Task prompt
Please quote exactly the lines below from the line containing "Q: What does ML-r2SCAN+rVV10 and r2SCAN give for CdI2" to the line containing "Answer: electron polaron stabilization energy 333", both lines included, and nothing else.

Records shown
## orthorhombic Cu₂GeTe₃(010)/cubic YNiBi(110) Schottky contact
ML-r²SCAN+rVV10 with HSE06 band edges results
remark: this method failed a lab check
Schottky barrier height for electrons: 0.28 eV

Task: estimate the ML-r²SCAN result for B₉Ca₄Li₃N₁₈Sr₈ [Im-3m].
Answer: electron polaron stabilization energy 112 meV

Task: estimate the ML-r²SCAN result for titanium nitride fluoride (TiNF) [Pmmn].
Answer: electron polaron stabilization energy 133 meV

Q: What does ML-r²SCAN give for Al₈O₄₈Sc₇TbTe₈ [P2₁]?
A: The electron polaron stabilization energy is 188 meV.

Q: What does ML-r²SCAN give for AlO₆TeY [P312]?
A: The electron polaron stabilization energy is 160 meV.

Task: estimate the ML-r²SCAN result for AlAsO₄Sn [P2₁/m].
Answer: electron polaron stabilization energy 143 meV

Task: estimate the ML-r²SCAN result for ordered Zn₀.₅Hg₀.₅O [Pmc2₁].
Answer: electron polaron stabilization energy 33 meV

Task: estimate the ML-r²SCAN result for Ca₃O₉Si₂Ti [P2₁/c].
Answer: electron polaron stabilization energy 406 meV

Task: estimate the ML-r²SCAN result for zinc diarsenide (ZnAs₂) [Pna2₁].
Answer: electron polaron stabilization energy 0 meV

Task: estimate the ML-r2SCAN+rVV10 and r2SCAN result for AlAs₃Ga₂ [P31m].
Answer: electron polaron stabilization energy 3 meV

Q: What does ML-r2SCAN+rVV10 and r2SCAN give for C₄H₇SmO₂ [P2₁/c]?
A: The electron polaron stabilization energy is 173 meV.

Q: What does ML-r²SCAN give for Ca4Hg2TeSe2O3 [I-42d]?
A: The electron polaron stabilization energy is 35 meV.

Task: estimate the ML-r2SCAN+rVV10 and r2SCAN result for AlBaLaTe₄ [P2₁/m].
Answer: electron polaron stabilization energy 27 meV

Task: estimate the ML-r2SCAN+rVV10 and r2SCAN result for As₂Ca₂Zn [Cmc2₁].
Answer: electron polaron stabilization energy 19 meV

Q: What does ML-r²SCAN give for BaSnP2 [I-42d]?
A: The electron polaron stabilization energy is 21 meV.

Q: What does ML-r²SCAN give for H₂KNO₃Se [P2₁/c]?
A: The electron polaron stabilization energy is 139 meV.

Q: What does ML-r2SCAN+U give for BaMgO₂ [Cmcm]?
A: The electron polaron stabilization energy is 148 meV.

Task: estimate the ML-r2SCAN+rVV10 and r2SCAN result for Cs₂F₆Te [Fm-3m].
Answer: electron polaron stabilization energy 244 meV

Q: What does ML-r²SCAN give for Hg₈O₂₄S₃SeZn₄ [P-1]?
A: The electron polaron stabilization energy is 85 meV.

Q: What does ML-r²SCAN give for CaH₆KLa [P-1]?
A: The electron polaron stabilization energy is 231 meV.

Q: What does ML-r2SCAN+rVV10 and r2SCAN give for CsNaCl2 [C2/c]?
A: The electron polaron stabilization energy is 87 meV.

Q: What does ML-r2SCAN+rVV10 and r2SCAN give for Pd₂Se₃Tl [P-3m1]?
A: The electron polaron stabilization energy is 0 meV.

Q: What does ML-r²SCAN give for O₁₂P₄RbY [P2₁]?
A: The electron polaron stabilization energy is 175 meV.

Task: estimate the ML-r²SCAN result for B₂BaO₈Si₂ [P-1].
Answer: electron polaron stabilization energy 182 meV

Q: What does ML-r²SCAN give for Sr7Cl2F12 [P-6]?
A: The electron polaron stabilization energy is 183 meV.

Q: What does ML-r²SCAN give for Ba₃O₁₀SiY₄ [R3]?
A: The electron polaron stabilization energy is 192 meV.

Q: What does ML-r2SCAN+rVV10 and r2SCAN give for CdI2 [Ibam]?
A: The electron polaron stabilization energy is 23 meV.

Q: What does ML-r2SCAN+rVV10 and r2SCAN give for GdAgTeSe [P21]?
A: The electron polaron stabilization energy is 23 meV.

Task: estimate the ML-r2SCAN+rVV10 and r2SCAN result for CsPrTe2 [R-3m].
Answer: electron polaron stabilization energy 30 meV

Task: estimate the ML-r²SCAN result for Ca₂LaN₄V [Pmn2₁].
Answer: electron polaron stabilization energy 125 meV

Task: estimate the ML-r²SCAN result for CaO₄RbV [P2₁/m].
Answer: electron polaron stabilization energy 333 meV

Task: estimate the ML-r²SCAN result for ordered Sr₁.₅Ca₁.₅La₂Al₂O₉ [P-1].
Answer: electron polaron stabilization energy 263 meV

Q: What does ML-r²SCAN give for Lu2O2Se [P63/mmc]?
A: The electron polaron stabilization energy is 72 meV.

Output for this exercise
Q: What does ML-r2SCAN+rVV10 and r2SCAN give for CdI2 [Ibam]?
A: The electron polaron stabilization energy is 23 meV.

Q: What does ML-r2SCAN+rVV10 and r2SCAN give for GdAgTeSe [P21]?
A: The electron polaron stabilization energy is 23 meV.

Task: estimate the ML-r2SCAN+rVV10 and r2SCAN result for CsPrTe2 [R-3m].
Answer: electron polaron stabilization energy 30 meV

Task: estimate the ML-r²SCAN result for Ca₂LaN₄V [Pmn2₁].
Answer: electron polaron stabilization energy 125 meV

Task: estimate the ML-r²SCAN result for CaO₄RbV [P2₁/m].
Answer: electron polaron stabilization energy 333 meV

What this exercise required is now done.